# Task brief:
Nothing is needed except the lines below that run from the one with "Co0.94Cu0.06Cl2 (R-3m), 3.66 11.5 -1.06 21" through the one with "Al0.544Ga0.096In0.13B0.23N, 4.26 111", repeated exactly.

[Dataset entries]
==============================
Estimates from a network trained on simulations (not calculations).

Within ML-DFT-r2SCAN, Ca2V2O7 (calcium pyrovanadate) (C2/m) is found to have an ε_ionic of 6.8.
Within ML-r2SCAN+rVV10, Al3Cl2H6MgO6 (P4/n) is found to have a highest long-wavelength LO phonon frequency ω_LO of 3778 1/cm.
AlCCa3F20Y5 (P2_12_12_1) (at 300 K) was studied in ML-DFT-r2SCAN, where its lattice thermal conductivity κ_L equals 1.58 W/mK.
Within ML-DFT-r2SCAN, La3Si7Zn2 (R-3m) is found to have a C33 of 148 GPa.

Estimates, from a fitted model

For each compound: ML-estimated energy gap [eV]; ML-estimated isotropic shear modulus [GPa]; ML-estimated energy of formation [eV/atom]; ML-estimated atomic volume [Å³/atom]
Sn3Lu4O12, 4.76 89 -2.99 12.3
AlBS4Tl2, 2.53 13.9 -0.74 23
Ag2SnBaO4, 2.10 24.7 -1.55 16.6
Ge2P2Te2Se3, 1.08 16.5 -0.18 25
Ge0.05Te0.95Pb0.98S0.02, 0.32 22.8 -0.34 33
WOs2ZrO9, 0.82 88 -1.97 11.6
Br0.4Cl3.6MoO, 1.91 6.8 -1.12 25
Cs2Si2S5, 4.02 7.1 -1.27 30
Fe2NaBO5, 2.05 51 -2.04 10.6
Ag0.8Au0.2Cu3TiS4, 1.59 26.5 -0.66 18.5
CeSCl0.8Br0.2, 2.60 27.4 -2.55 25
SnTe0.85Se0.15, 0.22 21.3 -0.32 31
InCeO3, 2.69 59 -2.90 14.0
In1.61Sb0.39Se1.3S1.7, 1.79 16.3 -0.57 25
KCdSiO3F, 5.16 30.4 -2.58 14.6
Co0.94Cu0.06Cl2 (R-3m), 3.66 11.5 -1.06 21
Ba1.02Mg1.98P2, 1.90 39.6 -1.12 25
N2OSeSCl2, 2.74 5.5 -0.09 22
FeCsNO, 1.54 18.8 -0.92 20
Sr2.4Ba0.6TbRhO6, 2.33 60 -2.84 14.8
Tl0.92Cs0.08Br, 2.92 8.0 -0.98 34
Al0.544Ga0.096In0.13B0.23N, 4.26 111 -1.16 10.4
ZnO0.89S0.11 (P63mc), 2.96 42.2 -1.73 12.8
Ag9In4K4S12, 2.06 13.7 -0.63 24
At the ML-r2SCAN level, Hf₃VAs₄ (R3̄m) shows an electron-phonon resistivity at 300 K of 57 μΩ·cm. At the ML-r2SCAN+rVV10 level, rubidium telluride (Rb₂Te) (Fm3̄m) (remark: without LO-TO splitting) shows a maximum zone-center phonon frequency (no LO-TO splitting) of 105 1/cm. According to ML-r2SCAN, CaY₂O₄ (Pnma) has a high-frequency dielectric constant ε∞ of 3.89. At the ML-PBEsol level, Gd₂NiIr (P2₁/m) shows an electron-phonon resistivity at 300 K of 29.5 μΩ·cm. At the ML-DD-RSH-CAM level, a Li_{Ca} center in Ca₆TiO₈ (Fm3̄m) (remark: further charges may be stable) shows an acceptor ionization energy (-1/0) of 2.05 eV. According to ML-r2SCAN+rVV10 with HSE06 band edges, a cubic TiW(100) [bcc (100)]/monoclinic Ag₂ZnSiO₄(010) Schottky contact (remark: this method failed a lab check) has a Schottky barrier Φn of 0.16 eV. According to ML-r2SCAN, Pt₃Na₂ (Pnma) has an estimated band-gap energy of 0.00 eV. At the ML-RPBE level, the (112̄2) facet of Hf₅Sn₃B (P6₃/mcm) shows a H adsorption energy (RPBE) of -0.97 eV.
==============================
# Task result:
Co0.94Cu0.06Cl2 (R-3m), 3.66 11.5 -1.06 21
Ba1.02Mg1.98P2, 1.90 39.6 -1.12 25
N2OSeSCl2, 2.74 5.5 -0.09 22
FeCsNO, 1.54 18.8 -0.92 20
Sr2.4Ba0.6TbRhO6, 2.33 60 -2.84 14.8
Tl0.92Cs0.08Br, 2.92 8.0 -0.98 34
Al0.544Ga0.096In0.13B0.23N, 4.26 111 -1.16 10.4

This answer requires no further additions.